Action item: Starting at the line with "Rough figures, taken" and going on through the line with "The approximate HSE06", reproduce each line in the records below exactly and nothing more.

Records shown:
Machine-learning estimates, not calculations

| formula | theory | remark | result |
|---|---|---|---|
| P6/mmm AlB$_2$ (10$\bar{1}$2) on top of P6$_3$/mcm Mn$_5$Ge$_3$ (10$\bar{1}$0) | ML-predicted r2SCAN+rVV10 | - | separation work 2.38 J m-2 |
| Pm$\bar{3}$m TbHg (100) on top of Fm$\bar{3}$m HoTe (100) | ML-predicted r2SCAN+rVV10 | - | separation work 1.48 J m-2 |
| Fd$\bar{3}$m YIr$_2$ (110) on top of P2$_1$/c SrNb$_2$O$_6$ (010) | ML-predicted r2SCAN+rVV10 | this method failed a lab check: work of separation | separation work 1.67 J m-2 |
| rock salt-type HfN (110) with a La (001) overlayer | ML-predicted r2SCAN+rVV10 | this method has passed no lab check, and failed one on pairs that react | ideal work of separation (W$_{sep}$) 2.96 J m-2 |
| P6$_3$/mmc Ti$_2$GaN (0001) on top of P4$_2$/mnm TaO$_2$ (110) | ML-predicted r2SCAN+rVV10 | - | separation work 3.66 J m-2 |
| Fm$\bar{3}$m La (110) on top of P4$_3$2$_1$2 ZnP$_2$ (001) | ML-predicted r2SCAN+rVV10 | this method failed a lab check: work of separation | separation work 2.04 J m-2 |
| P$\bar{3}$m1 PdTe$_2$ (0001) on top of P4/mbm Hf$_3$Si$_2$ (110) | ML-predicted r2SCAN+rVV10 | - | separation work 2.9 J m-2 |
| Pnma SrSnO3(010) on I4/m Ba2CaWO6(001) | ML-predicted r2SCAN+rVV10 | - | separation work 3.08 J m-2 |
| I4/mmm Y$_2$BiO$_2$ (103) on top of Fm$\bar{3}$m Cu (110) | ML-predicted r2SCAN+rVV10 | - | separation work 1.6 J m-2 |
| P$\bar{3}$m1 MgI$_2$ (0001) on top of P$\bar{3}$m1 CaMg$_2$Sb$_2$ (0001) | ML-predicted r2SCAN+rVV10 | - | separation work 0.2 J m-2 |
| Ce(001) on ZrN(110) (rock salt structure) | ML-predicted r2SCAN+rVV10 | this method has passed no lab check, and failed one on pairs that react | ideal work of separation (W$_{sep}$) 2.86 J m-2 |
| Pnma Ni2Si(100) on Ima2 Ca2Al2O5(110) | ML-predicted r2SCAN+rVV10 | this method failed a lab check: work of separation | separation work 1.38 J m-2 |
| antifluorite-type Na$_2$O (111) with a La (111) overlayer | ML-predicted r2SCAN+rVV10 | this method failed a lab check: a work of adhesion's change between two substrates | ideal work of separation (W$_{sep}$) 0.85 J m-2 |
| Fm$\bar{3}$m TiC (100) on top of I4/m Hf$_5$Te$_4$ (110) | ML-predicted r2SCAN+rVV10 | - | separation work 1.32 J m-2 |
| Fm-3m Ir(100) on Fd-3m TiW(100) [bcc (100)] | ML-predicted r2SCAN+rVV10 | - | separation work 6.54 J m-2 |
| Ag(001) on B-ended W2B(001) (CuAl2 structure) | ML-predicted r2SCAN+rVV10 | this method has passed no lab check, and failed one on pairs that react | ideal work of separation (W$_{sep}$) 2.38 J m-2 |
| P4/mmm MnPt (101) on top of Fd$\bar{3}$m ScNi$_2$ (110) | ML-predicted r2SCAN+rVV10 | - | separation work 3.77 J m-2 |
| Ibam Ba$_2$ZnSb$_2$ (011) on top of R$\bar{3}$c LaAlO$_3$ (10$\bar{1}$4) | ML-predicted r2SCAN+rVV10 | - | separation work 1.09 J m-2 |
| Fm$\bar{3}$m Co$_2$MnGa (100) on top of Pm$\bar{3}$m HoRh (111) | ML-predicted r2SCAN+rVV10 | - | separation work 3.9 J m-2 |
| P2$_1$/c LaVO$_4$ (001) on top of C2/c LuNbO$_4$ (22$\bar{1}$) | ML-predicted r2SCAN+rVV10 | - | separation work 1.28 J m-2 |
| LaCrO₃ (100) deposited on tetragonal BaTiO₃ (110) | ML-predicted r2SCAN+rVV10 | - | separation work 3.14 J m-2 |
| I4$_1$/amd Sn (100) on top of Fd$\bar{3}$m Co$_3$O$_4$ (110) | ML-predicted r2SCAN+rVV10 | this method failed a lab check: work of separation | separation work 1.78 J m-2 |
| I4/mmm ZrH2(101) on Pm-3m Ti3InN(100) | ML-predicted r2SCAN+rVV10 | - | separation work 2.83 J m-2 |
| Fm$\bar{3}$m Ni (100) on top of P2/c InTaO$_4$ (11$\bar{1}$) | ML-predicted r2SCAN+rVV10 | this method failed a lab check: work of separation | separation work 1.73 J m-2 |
--
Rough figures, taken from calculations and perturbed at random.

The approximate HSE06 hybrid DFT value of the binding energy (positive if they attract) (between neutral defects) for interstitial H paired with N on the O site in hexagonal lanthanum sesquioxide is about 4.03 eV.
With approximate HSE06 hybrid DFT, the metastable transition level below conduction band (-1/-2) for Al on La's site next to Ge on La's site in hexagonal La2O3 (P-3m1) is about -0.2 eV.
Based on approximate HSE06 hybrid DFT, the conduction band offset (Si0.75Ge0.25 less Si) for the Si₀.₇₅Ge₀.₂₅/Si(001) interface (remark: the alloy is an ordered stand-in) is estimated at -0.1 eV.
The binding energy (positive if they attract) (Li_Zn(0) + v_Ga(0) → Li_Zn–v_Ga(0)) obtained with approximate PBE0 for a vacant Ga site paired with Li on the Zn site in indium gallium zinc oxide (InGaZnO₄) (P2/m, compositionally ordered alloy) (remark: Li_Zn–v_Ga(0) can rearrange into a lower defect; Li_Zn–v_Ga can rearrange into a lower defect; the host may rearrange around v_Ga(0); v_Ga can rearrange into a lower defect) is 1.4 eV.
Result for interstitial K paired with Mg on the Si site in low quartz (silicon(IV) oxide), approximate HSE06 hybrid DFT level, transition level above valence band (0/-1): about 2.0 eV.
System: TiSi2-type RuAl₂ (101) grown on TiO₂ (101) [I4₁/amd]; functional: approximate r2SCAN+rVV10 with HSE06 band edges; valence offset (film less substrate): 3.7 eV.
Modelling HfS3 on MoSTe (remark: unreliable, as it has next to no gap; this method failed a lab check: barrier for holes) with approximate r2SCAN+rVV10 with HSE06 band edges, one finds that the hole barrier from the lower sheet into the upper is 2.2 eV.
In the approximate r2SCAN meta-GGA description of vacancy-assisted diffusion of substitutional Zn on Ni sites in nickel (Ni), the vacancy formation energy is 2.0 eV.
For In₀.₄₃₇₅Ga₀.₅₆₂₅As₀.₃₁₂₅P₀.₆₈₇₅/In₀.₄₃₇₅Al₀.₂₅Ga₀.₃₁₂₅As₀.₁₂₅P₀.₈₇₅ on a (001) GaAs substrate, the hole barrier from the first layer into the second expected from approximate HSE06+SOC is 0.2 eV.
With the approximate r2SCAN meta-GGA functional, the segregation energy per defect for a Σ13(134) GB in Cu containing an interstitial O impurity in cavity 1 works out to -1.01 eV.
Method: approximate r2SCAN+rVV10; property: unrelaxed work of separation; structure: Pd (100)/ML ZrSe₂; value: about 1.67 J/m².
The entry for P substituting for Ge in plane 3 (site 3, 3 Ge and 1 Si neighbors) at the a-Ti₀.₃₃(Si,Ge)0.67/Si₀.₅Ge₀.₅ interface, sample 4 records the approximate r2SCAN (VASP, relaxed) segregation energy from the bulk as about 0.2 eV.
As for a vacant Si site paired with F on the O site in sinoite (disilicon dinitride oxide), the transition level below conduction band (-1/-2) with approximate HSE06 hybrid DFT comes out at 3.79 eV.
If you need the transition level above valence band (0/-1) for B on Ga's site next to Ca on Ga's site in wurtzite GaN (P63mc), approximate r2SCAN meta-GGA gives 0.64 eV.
* * *
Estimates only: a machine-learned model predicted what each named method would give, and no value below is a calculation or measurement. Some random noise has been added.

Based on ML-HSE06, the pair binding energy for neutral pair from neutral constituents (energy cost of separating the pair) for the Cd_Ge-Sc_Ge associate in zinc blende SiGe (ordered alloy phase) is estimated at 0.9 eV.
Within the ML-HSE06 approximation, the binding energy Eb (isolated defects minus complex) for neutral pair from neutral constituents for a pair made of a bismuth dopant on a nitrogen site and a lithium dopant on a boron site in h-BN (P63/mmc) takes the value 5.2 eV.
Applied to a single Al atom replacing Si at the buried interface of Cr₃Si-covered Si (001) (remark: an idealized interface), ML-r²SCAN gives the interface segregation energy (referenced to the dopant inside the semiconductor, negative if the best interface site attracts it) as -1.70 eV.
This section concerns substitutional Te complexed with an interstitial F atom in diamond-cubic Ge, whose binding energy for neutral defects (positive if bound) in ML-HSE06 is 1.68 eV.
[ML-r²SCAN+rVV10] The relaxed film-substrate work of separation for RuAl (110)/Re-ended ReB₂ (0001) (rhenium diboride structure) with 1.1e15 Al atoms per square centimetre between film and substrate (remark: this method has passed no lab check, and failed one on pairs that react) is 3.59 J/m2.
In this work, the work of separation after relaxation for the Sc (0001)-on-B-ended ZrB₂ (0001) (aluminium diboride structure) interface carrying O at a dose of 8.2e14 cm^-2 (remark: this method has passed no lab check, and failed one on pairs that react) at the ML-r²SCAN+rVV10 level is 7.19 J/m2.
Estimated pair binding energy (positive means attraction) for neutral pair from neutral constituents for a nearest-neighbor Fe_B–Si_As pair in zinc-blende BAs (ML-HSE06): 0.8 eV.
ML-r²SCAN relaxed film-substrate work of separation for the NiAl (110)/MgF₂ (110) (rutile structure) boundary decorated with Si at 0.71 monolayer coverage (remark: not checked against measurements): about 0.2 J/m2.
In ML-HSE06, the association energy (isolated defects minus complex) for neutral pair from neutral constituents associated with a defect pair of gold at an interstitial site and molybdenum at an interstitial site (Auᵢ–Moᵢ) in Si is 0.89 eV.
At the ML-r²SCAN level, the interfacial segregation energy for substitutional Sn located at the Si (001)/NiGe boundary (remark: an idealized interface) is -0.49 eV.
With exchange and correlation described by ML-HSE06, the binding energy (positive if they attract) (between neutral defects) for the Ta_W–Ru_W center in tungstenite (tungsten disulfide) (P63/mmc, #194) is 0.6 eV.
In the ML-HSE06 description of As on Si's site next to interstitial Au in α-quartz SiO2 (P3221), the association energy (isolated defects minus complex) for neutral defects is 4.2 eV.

Completed exercise:
Rough figures, taken from calculations and perturbed at random.

The approximate HSE06 hybrid DFT value of the binding energy (positive if they attract) (between neutral defects) for interstitial H paired with N on the O site in hexagonal lanthanum sesquioxide is about 4.03 eV.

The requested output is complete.